* WHAT TO PRODUCE: In the records below, find the line holding "Q: What does LDA" and the line holding "Q: What does rev-vdW-DF2 give for the". Set down both, with every line between them, exactly.

Saved data entries:
-- -- --

Q: What does r²SCAN give for N_O in amorphous In-Ga-Zn-O (In:Ga:Zn = 1:1:4) (charge +1, as N bonded to an O, with O bonded to Zn at 1.94 Å, Ga at 2.00 Å, and N bonded to Zn at 1.91 Å, Zn at 1.93 Å, Ga at 1.95 Å) (remark: a learned potential made the glass)?
A: The O–N bond distance is 1.495 Å, the highest harmonic wavenumber of the defect with the host atoms frozen is 861 cm⁻¹, the Bader charge q_Bader of that O is -0.90 e and the Bader charge q_Bader of that N is -0.90 e.

Q: What does HSE06 ΔSCF on r2SCAN+rVV10 geometries give for an O atom (in C4H10AlO4; bonded to 2 O) of the adsorbed product of the step O-AlMe(OiPr)* + O3 → O-Al(OiPr)(CH2-OOOH)* (earlier: AlMe2(OiPr) monomer binds at O-H and loses Me as CH4) on hydroxylated α-cristobalite SiO2(101) (single silanols, 4.9 OH/nm²) (coverage 0.61 per nm²) (remark: its lab check passed, but had no case like this; the product may have lower forms; less sure, as electrons probably drifted into a level that the hole pulls down)?
A: The O 1s XPS binding energy referred to the vacuum level of the surface before adsorption and calibrated to a single measured peak is 541.44 eV and the oxygen 1s core-electron binding energy shift (ΔCEBE) from the same level in the substrate is 3.48 eV.

Task: estimate the RPBE//r2SCAN+rVV10 result for the etch step (*Si)3Si• + Br2(g) → (*Si)3SiBr + Br(g) (the dangling bond taking Br from Br2) on slab of Si(111) whose top-layer atoms are each capped with one H (1.15 nm² cell) (remark: not checked against measurements).
Answer: energy required to desorb the volatile reaction product 0.23 eV

Q: What does transition-state theory on r2SCAN-D4//PBE0-D3(BJ) give for the gas-phase reaction Si3H8 → Si(SiH3)2 + H2 (remark: not checked against measurements; the saddle lies below the separated products)?
A: The lg(k∞/s⁻¹) at T = 200 °C is -9.0, the lg(k∞/s⁻¹) at T = 300 °C is -4.4 and the lg(k∞/s⁻¹) at T = 400 °C is -1.3.

Q: What does r2SCAN + Boltzmann transport with a constant relaxation time give for KHg intermetallic (No. 2) (r2SCAN structure, axes a < b < c) (remark: this method missed its lab check on Hall coefficients for a constant mean free path; a component's sign depends on the scattering that is assumed; so anisotropic that a polycrystal's value can lie far from the mean)?
A: The directional mean of the ordinary Hall coefficient for ω_cτ ≪ 1 at 295 K (R_H < 0 for electrons) is -9.63 ×10⁻¹⁰ m³/C.

Q: What does scalar-relativistic LDA give for an isolated neutral F–Ru atom pair (lowest electronic state found, relative to the separate atoms) (remark: not checked against measurements)?
A: The interaction energy at a separation of 0.2 Å is 7496.4 eV, the interaction energy at a separation of 0.25 Å is 4655.1 eV, the interaction energy at a separation of 0.3 Å is 3026.0 eV, the interaction energy at a separation of 0.35 Å is 2058.4 eV, the interaction energy at a separation of 0.4 Å is 1458.6 eV and the interaction energy at a separation of 0.45 Å is 1064.6 eV.

Task: estimate the r2SCAN on HSE06 geometries result for a V_Ga center in IGZO (No. 10) (Ga and Zn ordered in rows, charge -2, spin 1/2, about Cs symmetry, nucleus: In with 6 O at 2.10 to 2.25 Å, 3.49 Å from the atom with the most spin) (remark: this charge is never the stable one; a lower, rearranged state exists; the state is in doubt; the isotropic part lacks core polarization).
Answer: indium-115 isotropic HFC constant -11.2 MHz and ¹¹⁵In dipolar hyperfine coupling T (A∥ = A_iso + 2T) 0.25 MHz

Q: What does PBEsol ΔSCF on r2SCAN geometries give for the mean line of the regular N atoms inside the electrode in a stack of TiN(001)/amorphous ZrO2/TiN(001) with an excess of 5.2 O atoms nm⁻² (remark: one small model of the interface)?
A: The N 1s binding energy relative to the Fermi level, calibrated to one measured line is 397.49 eV.

Task: estimate the CCSD(T)//ωB97X-D3(BJ) result for the gas-phase dissociation Ga(NH2)2 → Ga(NH2) + NH2 (remark: not checked against measurements).
Answer: bond dissociation energy at 0 K 1.62 eV

Q: What does HISS give for S on Si's site in 4H-SiC (P63mc) (on the quasi-cubic site of Si, net spin 1 μB at charge -1 and 0 μB at charge -2) (remark: such values missed their lab check)?
A: The free-to-bound emission linewidth at 0 K (hole capture in charge state -2) is 0.44 eV.

Q: What does r2SCAN+rVV10 with PBEsol's Born charges and ε∞ give for rutile TiO2 with 1 Lu for Ti and 1 interstitial H in 8 formula units (lowest arrangement found, stress-free, space group P1, the ideal rutile cell's axes a ≤ b, single domain at 0 K and fixed strain) (remark: this method missed its lab check; undoped rutile TiO2 comes out much too soft)?
A: The secant permittivity along c between ±1 MV/cm is 78.6, the induced polarization at 1 MV/cm in the stiffer direction along the c axis is 6.76 μC cm⁻², the stored energy density at 1 MV/cm along c (stiffer field polarity) is 3.36 J/cm³, the P_ind (1 MV/cm, c axis, softer polarity) is 6.97 μC cm⁻² and the stored energy density W at E = 1 MV/cm (E ∥ c, softer sense) is 3.48 J/cm³.

Task: estimate the PBEsol + dilute-defect thermodynamics result for hafnium disilicide (No. 63) (0.2 at.% excess Hf) (remark: the same calculation in r2SCAN missed its lab check on diffusion in compounds; a lower path may exist).
Answer: effective activation energy for Hf vacancy-mediated diffusion along the a axis at 300 °C (formation + migration) 8.20 eV, apparent a-axis diffusion activation energy at 300 °C, Si antisite–vacancy complex mechanism, formation plus migration 10.22 eV, total effective activation energy along a for diffusion by vacancy pairs (divacancies) at 300 °C, formation plus migration 5.07 eV and Q_eff (E_f + E_m) for diffusion via Hf interstitials, ∥ a, 300 °C 5.66 eV

Task: estimate the r2SCAN+rVV10 result for polar orthorhombic (Pca21) ZrO2 with Al on 3.12% of the cation sites, Gd on 3.12% of the cation sites and compensating vacancies on 1.56% of the O sites (stress-free, one quasi-random Zr30AlGdO63 cell, single domain, axis 1 the long one and 3 along the polarization as counted from fluorite) (remark: not checked against measurements).
Answer: piezoelectric strain constant d33 -2.8 pm/V, piezoelectric strain constant d31 -3.1 pm/V, piezoelectric strain constant d32 -2.8 pm/V, piezoelectric strain constant d15 -2.7 pm/V, piezoelectric strain constant d24 10.7 pm/V and piezoelectric strain coefficient d33,f of a laterally clamped film, along c -4.56 pm/V

Task: estimate the harmonic transition-state theory on optB88-vdW//rev-vdW-DF2 result for the reaction SiCl2* → SiCl* + Cl* on Rh(111) precovered with 15.9 Si per nm² (1.01 nm² cell) (remark: the same calculation in rev-vdW-DF2 missed its lab check on clean surfaces' barriers).
Answer: log10 k_fwd (s⁻¹) at 200 °C 7.9, log10 k_fwd (s⁻¹) at 300 °C 8.7, log10 k_fwd (s⁻¹) at 400 °C 9.2, log10 k_b (s⁻¹ per site, unit coverages) at 300 °C 11.0 and reactive sticking coefficient at 300 °C (log10) 0.0

Q: What does rev-vdW-DF2 give for MoH* + H* → Mo* + H2* on an Si-terminated Mo3Si(110) slab (remark: this method missed its lab check; the saddle is only one stage's, and another may be higher; DFT didn't follow the whole path)?
A: The energy barrier measured from the isolated adsorbed reactants is 0.93 eV.

Task: estimate the r2SCAN with half a core hole result for an O atom (neighbours Ga at 1.90 Å (which has 4 O), Ga at 1.96 Å (4 O), In at 2.27 Å (5 O), In at 2.32 Å (5 O); 2.5 Å from the defect) at an O vacancy (charge +2; the missing O was bonded to 1 In and 2 Ga; nearest metals In at 2.1 Å, Ga at 2.2 Å, Ga at 2.3 Å, Ga at 2.7 Å and Ga at 3.2 Å) in non-crystalline In-Ga oxide of metal composition In:Ga = 1:1 (1 eV broadening, energy scale calibrated to ZnO's measured peak) (remark: not checked against measurements; a learned potential made the glass; includes a lasting rearrangement of the glass).
Answer: σ_peak (O K-edge absorption, 1st of 3 peaks) 1.09 Mb, O K-edge XAS peak cross-section (peak 2 of 3) 1.10 Mb and σ_abs at the 3rd of 3 O K-edge peaks 1.07 Mb

Q: What does r2SCAN+rVV10 give for a 3-layer stack of BN in Ab Ca Ab stacking (sites lettered from the bottom, anions in capitals, in an applied vertical field D/ε0, positive upward, atoms held fixed) (remark: not checked against measurements)?
A: The out-of-plane electronic polarizability per unit area divided by ε_0 (slope of potential step vs. field) is 6.17 Å.

Task: estimate the r2SCAN+rVV10 result for erbium-doped ZrO2 in the polar Pca2_1 phase, Er on 6.25% of cation sites with compensating V_O on 1.56% of O sites ((111) film at +2% biaxial strain, one quasi-random Zr30Er2O63 cell, single domain, axis 1 the long one and 3 along the polarization as counted from fluorite) (remark: not checked against measurements).
Answer: substrate-clamped piezoelectric constant d33,f in the out-of-plane direction 1.15 pm/V

Q: What does B2GP-PLYP-D3(BJ)//ωB97X-D3(BJ) give for gaseous GeMe3(NMe2) (name: (dimethylamino)trimethylgermane) (remark: not checked against measurements)?
A: The IE_v is 7.84 eV and the adiabatic IP is 7.21 eV.

Task: estimate the r2SCAN+rVV10 result for the reaction N-H* + TiI4 → N-TiI3* + HI on amorphous Si3N4 with 4.3 NH2 and 4.3 NH per nm² (1.16 nm² cell) (remark: this method missed its lab check on barriers; its edge-sharing tetrahedra may be unusually reactive; one patch of a glass that a learned potential made; the slab has a lower form).
Answer: activation energy from the adsorbed state 0.45 eV, E_TS relative to the separated reactants -0.83 eV and largest step barrier relative to a minimum on the path 0.82 eV

Task: estimate the RPBE//rev-vdW-DF2 result for Al(N(CH3)2)2I adsorbed on Al-terminated θ-CuAl2(001) (remark: the same calculation in rev-vdW-DF2 missed its lab check on binding energies).
Answer: harmonic-oscillator adsorption free energy at 10 Pa, 200 °C 0.32 eV, harmonic-oscillator adsorption free energy at 10 Pa, 300 °C 0.65 eV and harmonic-oscillator adsorption free energy at 10 Pa, 400 °C 0.97 eV

Q: What does r2SCAN+rVV10 give for an O atom (bonded to 2 Ge of the surface) of reacted N2O (split into N2 (with no bond to the surface) and O (on Ge)) on p(2×2) asymmetric-dimer reconstruction of clean Ge(100) (coverage 0.78 per nm²) (remark: other products may be lower)?
A: The distance from O to the nearest surface Ge atom is 1.74 Å, the O-Ge bond length to surface (max) is 1.85 Å and the z − z(top heavy atom of the adsorbate-free surface) is 0.2 Å.

Task: estimate the r²SCAN result for w-GaN with Mg at 12.5% of the metal sites and charge-balancing vacancies at 4.17% of the N sites (stress-free, one quasi-random Ga42Mg6N46 cell, single domain) (remark: not checked against measurements).
Answer: elastic constant C11 300 GPa, elastic constant C12 117 GPa, elastic constant C13 91 GPa, elastic constant C33 318 GPa and elastic constant C44 80 GPa

Task: estimate the HSE06 on r2SCAN geometries result for the O atom (of those within 4 Å) whose 1s level changes most at an O vacancy (charge 0) in amorphous In-Ga-Zn oxide (In:Ga:Zn = 3:1:2) (remark: such values missed their lab check; a learned potential made the glass; some sites may ionize in a larger cell; some sites include a lasting rearrangement of the glass).
Answer: mean magnitude of the ¹⁷O quadrupolar coupling constant C_Q over 18 sites 3.23 MHz, unsigned ¹⁷O QCC (C_Q), min. over 18 sites 0.41 MHz, highest absolute value of C_Q(¹⁷O) across 18 sites 6.25 MHz, 1σ variation over 18 sites in the unsigned ¹⁷O NMR quadrupolar coupling C_Q 1.40 MHz, ¹⁷O C_Q magnitude (mean of the 3 sites with 3 In and 1 Zn neighbors) 1.85 MHz and size of the quadrupole coupling C_Q of ¹⁷O (mean over the 3 sites where it's bonded to 1 In, 1 Ga and 2 Zn) 3.07 MHz

Task: estimate the transition-state theory on optB88-vdW//r2SCAN+rVV10 result for the reaction Mo(PhEt)2 → C16H19Mo* + H* (by C-H scission; Mo(PhEt)2 = bis(ethylbenzene)molybdenum) at a full inhibitor layer of bis(dimethylamino)dimethylsilane (bound by SiMe2(NMe2)2 → SiC4H12N* + C2H6N*; 1.3 per nm²) on bare W(110) (1.48 nm² cell, gas at 10 Pa) (remark: not checked against measurements; the inhibitors move aside, over an unknown barrier; with estimated vibrations).
Answer: Arrhenius parameter E_a for the rate constant from the adsorbed state at 250 °C 1.10 eV, log10(k/s⁻¹) from the adsorbed state at 250 °C 1.1 and log10 k_r (reverse reaction, k_r in s⁻¹) at 250 °C 1.7

Q: What does r2SCAN+rVV10 give for one CO2 molecule in a-SiCN:H (39 at.% H, Si36N22C28H54) (at one cell's bottleneck, centred 1.96 Å from the nearest atom of the undisturbed glass, closest contact C to H 2.12 Å, at the transition state) (remark: the glass is a bond-switching model; for the intact gas, which may also react with the glass)?
A: The harmonic vibrational frequency of the guest's highest mode with the glass atoms frozen is 2410 cm⁻¹, the 2nd largest harmonic wavenumber of the guest species with the host immobilized is 1360 cm⁻¹, the 3rd highest guest harmonic frequency in the frozen-host approximation is 620 cm⁻¹, the 4th highest harmonic frequency of the guest (host atoms fixed) is 600 cm⁻¹, the 5th highest harmonic frequency of the guest (host atoms fixed) is 200 cm⁻¹ and the 6th highest harmonic frequency of the guest (host atoms fixed) is 190 cm⁻¹.

Task: estimate the scalar-relativistic PBE0 result for an isolated neutral Cl–V atom pair (lowest electronic state found, spin-unrestricted) (remark: unlike r2SCAN's).
Answer: number of excess majority-spin electrons at a distance of 1.1 Å 4, number of excess majority-spin electrons at a distance of 1.2 Å 2, number of excess majority-spin electrons at a distance of 1.3 Å 2, number of excess majority-spin electrons at a distance of 1.4 Å 2 and number of excess majority-spin electrons at a distance of 1.5 Å 2

Task: estimate the harmonic transition-state theory on r2SCAN+rVV10//rev-vdW-DF2 result for the reaction CH3NC(CH2)NCH3* + O* → CH3NC(CH2)NCH2* + OH* on Ru(10-11) (remark: the same calculation in rev-vdW-DF2 missed its lab check on barriers).
Answer: 200 °C forward rate constant per site at unit coverages, log10(k/s⁻¹) -1.2, 300 °C forward rate constant per site at unit coverages, log10(k/s⁻¹) 1.2, 400 °C forward rate constant per site at unit coverages, log10(k/s⁻¹) 2.9 and log10 k_b (s⁻¹ per site, unit coverages) at 300 °C 3.9

Q: What does LDA give for chromium-doped Hf0.5Zr0.5O2 in the polar Pca2_1 phase, Cr on 12.5% of cation sites with compensating V_O on 3.12% of O sites (stress-free, one quasi-random Hf14Zr14Cr4O62 cell) (remark: not checked against measurements)?
A: The unit-cell dimension a is 5.173 Å, the lattice parameter b is 4.970 Å and the unit-cell edge c is 4.992 Å.

Q: What does r2SCAN-D4/SMD//B3LYP-D4 with no outer waters and a literature proton hydration energy give for the conversion of [NbO(H2PO4)(OH)2(H2O)2] to [NbO(HPO4)(OH)2(H2O)]⁻ in water by H⁺ dissociation coupled with H2O elimination (ligand, in any protonation state: phosphate) (remark: the same calculation in ωB97M-V/SMD missed its lab check; the method's mean absolute error on like measurements is 4.0 log units)?
A: The pKa (25 °C) is 0.0.

Q: What does r2SCAN+rVV10 give for wurtzite ZnO with Mg on 33.3% of the cation sites ((0001) film at -1% biaxial strain, one quasi-random Zn32Mg16O48 cell, uniform polarization reversal through the layered hexagonal structure)?
A: The ½ΔP on switching, c-axis component is 87.0 μC cm⁻², the average displacement of the anions with respect to the cations is 1.275 Å and the effective charge of an anion over its travel is -1.98 e.

Q: What does rev-vdW-DF2 give for the CHC adsorbate on the Co/Si-terminated CoSi2(110) facet?
A: The net atoms-in-molecules (AIM) charge of the adsorbate is -1.50 e, the ΔΦ (after minus before adsorption) at one adsorbate per 1.21 nm² is -0.20 eV and the ω_max of the adsorbate (harmonic) is 3021 cm⁻¹.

-- -- --

* PROBLEM SOLUTION:
Q: What does LDA give for chromium-doped Hf0.5Zr0.5O2 in the polar Pca2_1 phase, Cr on 12.5% of cation sites with compensating V_O on 3.12% of O sites (stress-free, one quasi-random Hf14Zr14Cr4O62 cell) (remark: not checked against measurements)?
A: The unit-cell dimension a is 5.173 Å, the lattice parameter b is 4.970 Å and the unit-cell edge c is 4.992 Å.

Q: What does r2SCAN-D4/SMD//B3LYP-D4 with no outer waters and a literature proton hydration energy give for the conversion of [NbO(H2PO4)(OH)2(H2O)2] to [NbO(HPO4)(OH)2(H2O)]⁻ in water by H⁺ dissociation coupled with H2O elimination (ligand, in any protonation state: phosphate) (remark: the same calculation in ωB97M-V/SMD missed its lab check; the method's mean absolute error on like measurements is 4.0 log units)?
A: The pKa (25 °C) is 0.0.

Q: What does r2SCAN+rVV10 give for wurtzite ZnO with Mg on 33.3% of the cation sites ((0001) film at -1% biaxial strain, one quasi-random Zn32Mg16O48 cell, uniform polarization reversal through the layered hexagonal structure)?
A: The ½ΔP on switching, c-axis component is 87.0 μC cm⁻², the average displacement of the anions with respect to the cations is 1.275 Å and the effective charge of an anion over its travel is -1.98 e.

Q: What does rev-vdW-DF2 give for the CHC adsorbate on the Co/Si-terminated CoSi2(110) facet?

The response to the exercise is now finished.